● **YOUR ASSIGNMENT**
Please write out all of the entries without altering anything.

● **DATA RECORDS**
Relaxed structures: amorphous SiO2/HfO2 with an oxide layer of 75% Bi and 25% Ge

Each slab has the added oxide between SiO2 below and HfO2 above. Learned potentials melted, quenched and relaxed it. DFT then relaxed only its middle, for up to 12 steps.

A slab (Bi6Ge2Hf24O109Si24), relaxed in r2SCAN:
165
Lattice="10.5 0 0 0 10.5 0 0 0 30" pbc="T T F"
O 8.244 7.063 5.342
O 8.393 4.509 5.352
O 7.973 9.884 5.427
O 0.347 5.81 5.563
O 7.394 2.097 5.694
O 5.726 4.216 5.827
O 3.001 4.612 5.856
Si 9.213 5.822 5.878
O 9.852 1.128 6.03
Si 7.237 3.66 6.131
Si 8.248 0.815 6.203
Si 8.273 8.459 6.184
O 0.649 3.451 6.274
Si 1.443 4.853 6.367
O 4.195 2.248 6.463
Si 4.308 3.884 6.55
O 9.821 8.393 6.62
Si 0.405 1.994 6.91
O 1.873 1.411 7.161
O 1.326 9.439 7.43
O 9.158 5.789 7.505
Si 3.43 1.327 7.551
O 7.431 8.527 7.599
O 7.485 3.846 7.744
O 3.8 10.243 7.655
O 7.784 0.582 7.757
O 1.698 5.361 7.897
Si 0.031 8.687 8.023
O 4.382 4.26 8.154
O 3.086 7.684 8.218
O 10.147 2.132 8.306
Si 2.68 9.255 8.278
Si 8.338 4.94 8.601
Si 7.905 9.722 8.637
Si 1.965 6.646 8.836
O 0.535 7.417 8.893
O 3.798 1.893 9.023
O 9.495 9.501 8.967
Si 4.572 3.247 9.445
O 9.351 4.245 9.642
O 7.387 5.863 9.559
Si 10.258 2.904 9.729
O 2.387 9.63 9.873
O 6.029 2.936 10.011
O 7.085 9.852 9.996
O 1.236 3.424 10.166
O 2.298 5.96 10.238
O 3.768 3.878 10.729
O 9.635 1.876 10.78
Si 2.273 4.453 10.906
Si 7.313 6.463 11.049
O 8.207 7.81 11.179
Si 7.646 9.317 11.418
O 5.779 6.805 11.493
Si 2.338 9.212 11.471
O 1.237 8.094 11.732
O 3.838 8.636 11.79
Bi 6.195 3.333 12.139
O 7.946 5.432 12.139
O 8.818 10.19 12.051
Si 9.111 1.305 12.19
O 1.885 4.792 12.425
Bi 0.42 6.32 12.436
Si 5.169 8.009 12.421
O 6.331 9.227 12.362
O 1.985 10.428 12.514
O 7.73 1.974 12.638
O 4.817 2.12 13.123
O 10.339 1.414 13.222
Si 1.307 0.878 13.673
O 2.293 2.15 13.801
Si 7.993 5.37 13.799
O 9.198 4.284 14.044
O 5.075 7.791 14.007
Si 3.789 2.471 14.312
O 6.627 4.729 14.348
O 8.278 6.847 14.374
O 0.762 6.862 14.415
Bi 5.382 9.966 14.631
O 3.765 3.96 14.981
Bi 9.812 8.143 15.133
O 1.083 0.29 15.175
O 4.266 1.411 15.469
Ge 9.329 3.614 15.667
O 7.078 9.908 15.819
O 0.533 3.293 15.875
O 8.824 1.985 16.18
Bi 5.937 5.922 16.164
O 3.835 9.477 16.401
Bi 2.444 4.431 16.535
O 3.77 6.556 16.48
O 8.688 4.864 16.682
Hf 0.495 1.422 16.894
O 10.106 7.35 17.081
O 2.443 2.367 17.211
Hf 7.736 0.531 17.323
Hf 3.751 0.847 17.336
Ge 3.516 8.022 17.337
O 9.692 10.2 17.363
O 5.452 4.391 17.503
O 5.747 1.056 17.734
O 1.733 0.126 18.108
O 7.023 6.723 18.144
Hf 8.936 5.991 18.332
O 2.067 7.923 18.393
O 10.321 2.297 18.532
Hf 0.082 8.85 18.526
O 4.649 8.226 18.696
O 7.221 9.746 18.844
O 3.337 4.467 19.146
O 7.785 1.669 19.26
O 7.739 4.53 19.343
O 3.894 0.921 19.395
O 10.458 4.88 19.406
O 9.091 7.775 19.361
Hf 5.492 4.518 19.451
Hf 6.775 7.991 19.714
Hf 5.962 0.778 19.824
Hf 9.03 3.102 19.812
Hf 2.025 0.683 20.063
O 0.144 10.114 20.193
Hf 1.778 4.445 20.258
Hf 3.395 7.763 20.274
O 5.56 2.745 20.408
O 5.159 6.348 20.389
O 2.586 9.451 20.735
O 1.244 2.524 20.784
O 1.894 6.432 20.828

● **TASK RESPONSE**
Relaxed structures: amorphous SiO2/HfO2 with an oxide layer of 75% Bi and 25% Ge

Each slab has the added oxide between SiO2 below and HfO2 above. Learned potentials melted, quenched and relaxed it. DFT then relaxed only its middle, for up to 12 steps.

A slab (Bi6Ge2Hf24O109Si24), relaxed in r2SCAN:
165
Lattice="10.5 0 0 0 10.5 0 0 0 30" pbc="T T F"
O 8.244 7.063 5.342
O 8.393 4.509 5.352
O 7.973 9.884 5.427
O 0.347 5.81 5.563
O 7.394 2.097 5.694
O 5.726 4.216 5.827
O 3.001 4.612 5.856
Si 9.213 5.822 5.878
O 9.852 1.128 6.03
Si 7.237 3.66 6.131
Si 8.248 0.815 6.203
Si 8.273 8.459 6.184
O 0.649 3.451 6.274
Si 1.443 4.853 6.367
O 4.195 2.248 6.463
Si 4.308 3.884 6.55
O 9.821 8.393 6.62
Si 0.405 1.994 6.91
O 1.873 1.411 7.161
O 1.326 9.439 7.43
O 9.158 5.789 7.505
Si 3.43 1.327 7.551
O 7.431 8.527 7.599
O 7.485 3.846 7.744
O 3.8 10.243 7.655
O 7.784 0.582 7.757
O 1.698 5.361 7.897
Si 0.031 8.687 8.023
O 4.382 4.26 8.154
O 3.086 7.684 8.218
O 10.147 2.132 8.306
Si 2.68 9.255 8.278
Si 8.338 4.94 8.601
Si 7.905 9.722 8.637
Si 1.965 6.646 8.836
O 0.535 7.417 8.893
O 3.798 1.893 9.023
O 9.495 9.501 8.967
Si 4.572 3.247 9.445
O 9.351 4.245 9.642
O 7.387 5.863 9.559
Si 10.258 2.904 9.729
O 2.387 9.63 9.873
O 6.029 2.936 10.011
O 7.085 9.852 9.996
O 1.236 3.424 10.166
O 2.298 5.96 10.238
O 3.768 3.878 10.729
O 9.635 1.876 10.78
Si 2.273 4.453 10.906
Si 7.313 6.463 11.049
O 8.207 7.81 11.179
Si 7.646 9.317 11.418
O 5.779 6.805 11.493
Si 2.338 9.212 11.471
O 1.237 8.094 11.732
O 3.838 8.636 11.79
Bi 6.195 3.333 12.139
O 7.946 5.432 12.139
O 8.818 10.19 12.051
Si 9.111 1.305 12.19
O 1.885 4.792 12.425
Bi 0.42 6.32 12.436
Si 5.169 8.009 12.421
O 6.331 9.227 12.362
O 1.985 10.428 12.514
O 7.73 1.974 12.638
O 4.817 2.12 13.123
O 10.339 1.414 13.222
Si 1.307 0.878 13.673
O 2.293 2.15 13.801
Si 7.993 5.37 13.799
O 9.198 4.284 14.044
O 5.075 7.791 14.007
Si 3.789 2.471 14.312
O 6.627 4.729 14.348
O 8.278 6.847 14.374
O 0.762 6.862 14.415
Bi 5.382 9.966 14.631
O 3.765 3.96 14.981
Bi 9.812 8.143 15.133
O 1.083 0.29 15.175
O 4.266 1.411 15.469
Ge 9.329 3.614 15.667
O 7.078 9.908 15.819
O 0.533 3.293 15.875
O 8.824 1.985 16.18
Bi 5.937 5.922 16.164
O 3.835 9.477 16.401
Bi 2.444 4.431 16.535
O 3.77 6.556 16.48
O 8.688 4.864 16.682
Hf 0.495 1.422 16.894
O 10.106 7.35 17.081
O 2.443 2.367 17.211
Hf 7.736 0.531 17.323
Hf 3.751 0.847 17.336
Ge 3.516 8.022 17.337
O 9.692 10.2 17.363
O 5.452 4.391 17.503
O 5.747 1.056 17.734
O 1.733 0.126 18.108
O 7.023 6.723 18.144
Hf 8.936 5.991 18.332
O 2.067 7.923 18.393
O 10.321 2.297 18.532
Hf 0.082 8.85 18.526
O 4.649 8.226 18.696
O 7.221 9.746 18.844
O 3.337 4.467 19.146
O 7.785 1.669 19.26
O 7.739 4.53 19.343
O 3.894 0.921 19.395
O 10.458 4.88 19.406
O 9.091 7.775 19.361
Hf 5.492 4.518 19.451
Hf 6.775 7.991 19.714
Hf 5.962 0.778 19.824
Hf 9.03 3.102 19.812
Hf 2.025 0.683 20.063
O 0.144 10.114 20.193
Hf 1.778 4.445 20.258
Hf 3.395 7.763 20.274
O 5.56 2.745 20.408
O 5.159 6.348 20.389
O 2.586 9.451 20.735
O 1.244 2.524 20.784
O 1.894 6.432 20.828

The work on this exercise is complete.